- **Activity**:
A line below contains "Gd3Au2Zn2As4 (gadolinium gold", and a later one contains "interface between crystalline AlC". Repeat both, with every line between them, exactly.

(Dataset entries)
Content starts

Properties predicted by machine learning for materials that may not exist (not simulated directly).

NaMgBO3 (P63/mmc) | ML-DFT-r2SCAN | static k value: 7.1
Ac11O15N (P3112) | ML-DFT-r2SCAN | static k value: 22.6
Bi<sub>2</sub>Ca<sub>2</sub>Sr<sub>2</sub>Te (#139) | ML-r²SCAN and r²SCAN+rVV10 | static k value: 27.3
LiBaAgGeS4 (P-421m) | ML-r²SCAN and r²SCAN+rVV10 | static k value: 9.6
ReAl<sub>2</sub>K<sub>3</sub>N<sub>2</sub>O<sub>13</sub> (#1) | ML-r²SCAN0 | static k value: 5.20
Sr2SmInSe5 (Cmc21) | ML-r²SCAN and r²SCAN+rVV10 | static k value: 14.8
Ca<sub>2</sub>SiO<sub>4</sub> (#62) | ML-DFT-r2SCAN | static k value: 7.5
Mo<sub>2</sub>Cr<sub>2</sub>Nd<sub>2</sub>O<sub>15</sub> (#194) | ML-r²SCAN0 | static k value: 7.2
SrCdO₄ (P1̄) | ML-r²SCAN and HSE06 | static k value: 9.5
AlCd<sub>2</sub>AgTe<sub>4</sub> (#82) | ML-r²SCAN and r²SCAN+rVV10 | static k value: 10.1
Zn<sub>4</sub>CaSi<sub>5</sub>As<sub>10</sub> (#82) | ML-r²SCANh | static k value: 13.6
Cu<sub>2</sub>BeMnGeTe<sub>3</sub>Se<sub>2</sub> (#5) | ML-DFT-r2SCAN | static k value: 13.1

Predictions of a model fitted to DFT:

When P-3m1 Ni2In3(01-11) on P41212 TeO2(110), fit 2 is calculated with ML-r²SCAN+rVV10 (remark: this method failed a lab check), the work of separation is 0.96 J/m².
When P-3m1 TiTe2(0001) on P21/c As2S3(010) is calculated with ML-r²SCAN+rVV10 with HSE06 band edges (remark: this method failed a lab check), the electron barrier is 1.47 eV.
When a-W15Sn7.1Si6.2O71.7 is calculated with ML-r²SCAN+rVV10 (remark: a learned potential made the glass), the Young's modulus is 48.1 GPa.
When monoclinic SnZn3Sr2 (space group C2/m) is calculated with ML-DFT-r2SCAN, the bulk modulus is 40.7 GPa.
Estimates, from a fitted model

Columns: ML-estimated volume per atom [Å³]; ML-estimated bulk modulus K [gigapascals]; ML-estimated linear coefficient of thermal expansion [ppm/K]
NiP8W: 14.79 151 8.6
Cr4AgAs3O12: 11.71 128 7.5
Ni2Cu2SeCl2O6: 13.88 56 12.5
Sr3YGeO3F7: 14.42 86 13.4
Ba2CrO3F4: 15.66 50.0 17.4
Rb2C4N4W: 20.4 17.3 30.4
OsScSrTe3: 27.4 49.0 12.2
La8Ta7S22: 21.1 92 11.2
Ta3W7: 16.52 277 5.3
Mg7Te2Cl6O8: 17.03 39.2 17.5
GeMo3S2O8: 15.92 34.8 10.6
FeP2H18C6Cl3: 11.02 11.0 28.2
NdMoH3C5Se8S: 21.0 17.7 18.1
BaLaGe5PtAu9: 19.75 104 15.8
Sc6CuGe2: 20.2 78 12.6
H9RhN3Br3 (P21/m): 12.60 17.3 29.2
Ba3HfS5: 28.3 48.8 12.7
BaV3O7 (Pnma): 13.22 45.8 14.8
Pr2Zr2Pd3S10: 20.3 79 11.6
Co2K2H2S2O11: 11.87 44.9 18.6
Cl19Cr3Sn5: 25.3 23.5 23.0
CdSe8Sn3Pb2: 26.9 36.8 15.6
Cs2C5S2Br8O5F6: 22.8 8.1 33.6
As2FeO6 (P42/mnm): 9.88 175 7.1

ML-r²SCAN predicts that GdLaNiAu [Amm2] has an unscreened plasma frequency of 3.73 eV.

ML-r²SCAN+rVV10 with HSE06 band edges gives a film of hexagonal Al5C3N(0001) on tetragonal Ba3TiS5(001) a valence band offset Ev(Al5C3N) − Ev(Ba3TiS5) of -0.13 eV.

ML-r²SCAN gives Sc15In4NiAs3C11 [C2/c] an unscreened plasma frequency of 2.06 eV.

ML-r²SCAN predicts that Ni6WRh [Cmmm] has a compression modulus of 247 GPa.

ML-r²SCAN+rVV10 with HSE06 band edges gives a film of body-centered tetragonal indium(101) on cubic barium stannate (110) (remark: this method failed a lab check) an electron barrier height of -0.45 eV.

ML-r²SCAN predicts that Sc7Au3N2 [Cmmm] has an E_form of -1.20 eV/atom.

ML-r²SCAN+rVV10 with HSE06 band edges predicts that an antimony dopant on a tin site (SbSn) in SnS2 [P-3m1] (remark: further charges may be stable) has a (−1/0) charge transition level above the VBM of 1.80 eV.

ML-r²SCAN+rVV10 predicts that a-Ta0.78Y0.13Hf0.09O2.33 (remark: a learned potential made the glass) has a modulus of elasticity in tension of 97 GPa.

ML-HSE06 gives Li2Mn10Tl15Ag3Cl40 [P-3m1] a predicted Eg of 3.87 eV.

ML-r²SCAN predicts that Hf5Al11 [P4mm] has an unscreened plasma frequency of 3.61 eV.

ML-r²SCAN gives Cs2C3O5N4 [P2_1/c] a hole effective mass mh* of 20.8 m0.

ML-r²SCAN gives WCoGe [Pmma] a predicted Eg of 0.00 eV.

ML-HSE06 gives an aluminum dopant on a zirconium site (AlZr) in Zr3N4 [I-43d] (remark: further charges may be stable) a (0/+1) charge transition level above the VBM of 0.01 eV.

ML-r²SCAN+rVV10 gives the (001) facet of GeSb2O5 [Pnma] (from the bulk band edges) an IP of 5.47 eV.

ML-r²SCAN+rVV10 gives ZnCd6B2Se7S3 [P2_12_12_1] (at a temperature of 300 K) a phonon thermal conductivity of the isotopically pure crystal of 1.71 W/m·K.

ML-HSE06 + spin-orbit coupling predicts that an Al0.75Ga0.25As0.3125P0.6875/In0.125Al0.875P heterostructure on a (001) GaAs substrate (remark: this method failed a lab check) has a conduction band offset Ec(In0.125Al0.875P) − Ec(Al0.75Ga0.25As0.3125P0.6875) of -0.12 eV.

InSnS (indium tin sulfide) in #173 | ML-r2SCAN+rVV10 | cohesive energy 3.43 eV/atom
Cr-Os-Ga compound Cr3Os4Ga2 in #139 | ML-r2SCAN meta-GGA | cohesive energy 5.43 eV/atom
Gd3Au2Zn2As4 (gadolinium gold zinc arsenide) in #164 | ML-r2SCAN meta-GGA | cohesive energy 3.96 eV/atom
Ca2BN2F in #166 | ML-r2SCAN+rVV10 | cohesive energy 5.71 eV/atom
GeGa5CuSn in P4/mmm | ML-r2SCAN meta-GGA | cohesive energy 3.06 eV/atom
Dy-Mg-Rh compound DyMg2Rh3 in #139 | ML-r2SCAN meta-GGA | cohesive energy 4.63 eV/atom
CaTaGe3 (calcium tantalum germanide) in #194 | ML-r2SCAN meta-GGA | cohesive energy 4.76 eV/atom
NaKIn2S4 (sodium potassium indium sulfide) in #125 | ML-r2SCAN+rVV10 | cohesive energy 3.53 eV/atom
Sr3ScHfTaO9 in P3c1 | ML-r2SCAN meta-GGA | cohesive energy 6.82 eV/atom
Hf3F2Pb2B8 in P-6m2 | ML-r2SCAN meta-GGA | cohesive energy 6.13 eV/atom
C7H11P3O in #11 | ML-r2SCAN+rVV10 | cohesive energy 4.36 eV/atom
Y3ScC3N in #2 | ML-r2SCAN meta-GGA | cohesive energy 6.32 eV/atom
Estimates from a network trained on simulations for real and hypothetical materials (not calculations).

Calculations on K3La(AsO4)2 [P21] with ML-HSE06 hybrid DFT yield a refractive index of 1.66.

ML estimates for known or invented materials:

interface between crystalline AlC and amorphous Al2O3, interfacial oxygen 4.5 nm⁻² / ML-DFT-r2SCAN (remark: a learned potential made the glass; this method failed a lab check) / gate electrode EWF 3.81 eV
interface between crystalline AlTiN2 and amorphous HfO2, interfacial oxygen 7 nm⁻² / ML-DFT-r2SCAN (remark: a learned potential made the glass; this method failed a lab check) / gate electrode EWF 5.50 eV
interface between crystalline CuNb and amorphous Al2O3 / ML-DFT-r2SCAN (remark: a learned potential made the glass; this method failed a lab check) / gate electrode EWF 4.02 eV
largely disordered BeTa on amorphous Al2O3 / ML-DFT-r2SCAN (remark: a learned potential made the glass; this method failed a lab check) / gate electrode EWF 3.82 eV
Hf3Ru on amorphous Al2O3 with 4.5 O/nm² between them / ML-DFT-r2SCAN (remark: a learned potential made the glass; this method failed a lab check) / gate electrode EWF 3.69 eV
crystalline Ta3Ir on amorphous HfO2 with 7 O/nm² between them / ML-DFT-r2SCAN (remark: a learned potential made the glass; this method failed a lab check) / gate electrode EWF 4.14 eV
interface between CoSr and amorphous SiO2 / ML-DFT-r2SCAN (remark: a learned potential made the glass; this method failed a lab check) / gate electrode EWF 2.87 eV
MnIr3 on amorphous Al2O3 / ML-DFT-r2SCAN (remark: a learned potential made the glass; this method failed a lab check) / gate electrode EWF 4.89 eV
interface between crystalline Hf3WC4 and amorphous HfO2 / ML-DFT-r2SCAN (remark: a learned potential made the glass; this method failed a lab check) / gate electrode EWF 3.96 eV
crystalline W3MoC4 on amorphous HfSiO4 / ML-DFT-r2SCAN (remark: a learned potential made the glass; this method failed a lab check) / gate electrode EWF 4.55 eV
interface between crystalline Nb3TaN4 and amorphous Al2O3 / ML-DFT-r2SCAN (remark: a learned potential made the glass; this method failed a lab check) / gate electrode EWF 4.88 eV
interface between La3Pt and amorphous SiO2 / ML-DFT-r2SCAN (remark: a learned potential made the glass; this method failed a lab check) / gate electrode EWF 3.08 eV
interface between largely disordered NbZn and amorphous ZrO2 / ML-DFT-r2SCAN (remark: a learned potential made the glass; this method failed a lab check) / gate electrode EWF 3.77 eV
interface between crystalline TiYC2 and amorphous HfO2 / ML-DFT-r2SCAN (remark: a learned potential made the glass; this method failed a lab check) / gate electrode EWF 3.46 eV
interface between BeNb and amorphous Al2O3 / ML-DFT-r2SCAN (remark: a learned potential made the glass; this method failed a lab check) / gate electrode EWF 3.81 eV
interface between V3Mo and amorphous HfO2 / ML-DFT-r2SCAN (remark: a learned potential made the glass; this method failed a lab check) / gate electrode EWF 3.78 eV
# Learned estimates of DFT results for real and hypothetical materials

[ML-r²SCAN+rVV10 with HSE06 band edges] monolayer WSi2N4 on Nb(110) (remark: this method failed a lab check): Ec − EF at the interface = 0.53 eV
[ML-r²SCAN+rVV10 with HSE06 band edges] 1L PtTe2 contacted by ZrSiS (remark: this method failed a lab check): Ec − EF at the interface = 0.85 eV
[ML-r²SCAN+rVV10 with HSE06 band edges] 1L InSe contacted by Pd(110) (remark: this method failed a lab check): Ec − EF at the interface = 0.66 eV
[ML-r²SCAN+rVV10 with HSE06 band edges] 1L MoTe2 contacted by Fe(110) (remark: this method failed a lab check): Ec − EF at the interface = 0.67 eV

Content ends

- **Reply**:
Gd3Au2Zn2As4 (gadolinium gold zinc arsenide) in #164 | ML-r2SCAN meta-GGA | cohesive energy 3.96 eV/atom
Ca2BN2F in #166 | ML-r2SCAN+rVV10 | cohesive energy 5.71 eV/atom
GeGa5CuSn in P4/mmm | ML-r2SCAN meta-GGA | cohesive energy 3.06 eV/atom
Dy-Mg-Rh compound DyMg2Rh3 in #139 | ML-r2SCAN meta-GGA | cohesive energy 4.63 eV/atom
CaTaGe3 (calcium tantalum germanide) in #194 | ML-r2SCAN meta-GGA | cohesive energy 4.76 eV/atom
NaKIn2S4 (sodium potassium indium sulfide) in #125 | ML-r2SCAN+rVV10 | cohesive energy 3.53 eV/atom
Sr3ScHfTaO9 in P3c1 | ML-r2SCAN meta-GGA | cohesive energy 6.82 eV/atom
Hf3F2Pb2B8 in P-6m2 | ML-r2SCAN meta-GGA | cohesive energy 6.13 eV/atom
C7H11P3O in #11 | ML-r2SCAN+rVV10 | cohesive energy 4.36 eV/atom
Y3ScC3N in #2 | ML-r2SCAN meta-GGA | cohesive energy 6.32 eV/atom
Estimates from a network trained on simulations for real and hypothetical materials (not calculations).

Calculations on K3La(AsO4)2 [P21] with ML-HSE06 hybrid DFT yield a refractive index of 1.66.

ML estimates for known or invented materials:

interface between crystalline AlC and amorphous Al2O3, interfacial oxygen 4.5 nm⁻² / ML-DFT-r2SCAN (remark: a learned potential made the glass; this method failed a lab check) / gate electrode EWF 3.81 eV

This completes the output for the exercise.